◆ **THE TASK**
Retype only the lines at the head of the records, first through the one with "geometry | 53.00 |", exactly as written.

____

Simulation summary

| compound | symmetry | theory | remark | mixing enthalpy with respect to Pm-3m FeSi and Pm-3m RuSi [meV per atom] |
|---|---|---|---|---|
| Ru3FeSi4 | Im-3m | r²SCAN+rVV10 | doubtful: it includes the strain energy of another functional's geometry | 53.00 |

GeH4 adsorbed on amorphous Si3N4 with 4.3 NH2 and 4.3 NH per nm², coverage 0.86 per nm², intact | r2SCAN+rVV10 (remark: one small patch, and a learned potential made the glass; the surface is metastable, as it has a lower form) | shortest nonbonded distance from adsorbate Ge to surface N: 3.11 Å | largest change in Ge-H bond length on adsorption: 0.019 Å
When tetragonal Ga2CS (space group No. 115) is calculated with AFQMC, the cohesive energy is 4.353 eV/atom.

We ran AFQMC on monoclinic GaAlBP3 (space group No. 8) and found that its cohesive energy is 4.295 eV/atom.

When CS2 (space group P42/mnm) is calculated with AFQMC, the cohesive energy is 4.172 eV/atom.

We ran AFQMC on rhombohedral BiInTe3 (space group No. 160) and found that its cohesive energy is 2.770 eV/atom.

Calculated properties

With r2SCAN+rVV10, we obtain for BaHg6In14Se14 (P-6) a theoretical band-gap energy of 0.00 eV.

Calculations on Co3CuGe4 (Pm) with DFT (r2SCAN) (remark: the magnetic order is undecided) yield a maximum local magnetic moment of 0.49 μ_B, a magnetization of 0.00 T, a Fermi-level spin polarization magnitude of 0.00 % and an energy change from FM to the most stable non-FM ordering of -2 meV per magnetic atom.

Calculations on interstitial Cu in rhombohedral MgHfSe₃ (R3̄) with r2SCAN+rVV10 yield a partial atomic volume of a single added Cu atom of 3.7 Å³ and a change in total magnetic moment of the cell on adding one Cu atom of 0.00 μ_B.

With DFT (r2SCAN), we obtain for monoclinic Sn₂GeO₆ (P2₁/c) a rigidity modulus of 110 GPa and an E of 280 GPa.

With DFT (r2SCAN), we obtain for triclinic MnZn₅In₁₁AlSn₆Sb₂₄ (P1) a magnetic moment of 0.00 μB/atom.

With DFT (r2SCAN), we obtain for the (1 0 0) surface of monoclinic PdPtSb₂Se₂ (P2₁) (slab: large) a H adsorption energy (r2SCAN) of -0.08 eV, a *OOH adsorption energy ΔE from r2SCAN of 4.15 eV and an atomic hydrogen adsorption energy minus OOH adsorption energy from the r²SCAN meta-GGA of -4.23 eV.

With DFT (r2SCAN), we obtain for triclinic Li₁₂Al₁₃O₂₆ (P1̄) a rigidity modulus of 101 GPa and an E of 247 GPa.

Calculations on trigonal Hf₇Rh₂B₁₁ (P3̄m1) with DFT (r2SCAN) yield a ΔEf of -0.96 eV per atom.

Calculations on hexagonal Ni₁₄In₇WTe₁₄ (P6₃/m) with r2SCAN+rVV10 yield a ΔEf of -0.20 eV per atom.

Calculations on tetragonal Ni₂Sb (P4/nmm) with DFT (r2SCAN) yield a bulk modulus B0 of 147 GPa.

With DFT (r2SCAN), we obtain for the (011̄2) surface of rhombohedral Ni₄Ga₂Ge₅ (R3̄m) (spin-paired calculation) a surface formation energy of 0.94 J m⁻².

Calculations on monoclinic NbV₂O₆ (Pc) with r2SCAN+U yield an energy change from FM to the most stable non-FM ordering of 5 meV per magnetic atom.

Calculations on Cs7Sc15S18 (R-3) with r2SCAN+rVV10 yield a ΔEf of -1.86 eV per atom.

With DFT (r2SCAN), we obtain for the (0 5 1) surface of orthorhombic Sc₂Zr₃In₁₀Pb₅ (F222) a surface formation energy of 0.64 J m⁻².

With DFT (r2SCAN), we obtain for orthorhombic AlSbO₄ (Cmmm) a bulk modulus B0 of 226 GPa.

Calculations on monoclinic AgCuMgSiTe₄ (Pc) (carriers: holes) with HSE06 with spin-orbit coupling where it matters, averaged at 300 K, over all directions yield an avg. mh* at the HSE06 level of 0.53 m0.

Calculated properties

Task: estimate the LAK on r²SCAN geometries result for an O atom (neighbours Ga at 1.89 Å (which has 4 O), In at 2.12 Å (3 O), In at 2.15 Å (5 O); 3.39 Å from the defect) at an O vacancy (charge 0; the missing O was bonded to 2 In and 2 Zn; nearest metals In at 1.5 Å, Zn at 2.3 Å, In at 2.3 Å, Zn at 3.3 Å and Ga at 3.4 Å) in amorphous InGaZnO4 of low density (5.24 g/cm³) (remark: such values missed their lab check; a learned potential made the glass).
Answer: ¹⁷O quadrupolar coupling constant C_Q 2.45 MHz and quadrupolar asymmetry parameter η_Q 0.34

____

◆ **WORKED SOLUTION**
Simulation summary

| compound | symmetry | theory | remark | mixing enthalpy with respect to Pm-3m FeSi and Pm-3m RuSi [meV per atom] |
|---|---|---|---|---|
| Ru3FeSi4 | Im-3m | r²SCAN+rVV10 | doubtful: it includes the strain energy of another functional's geometry | 53.00 |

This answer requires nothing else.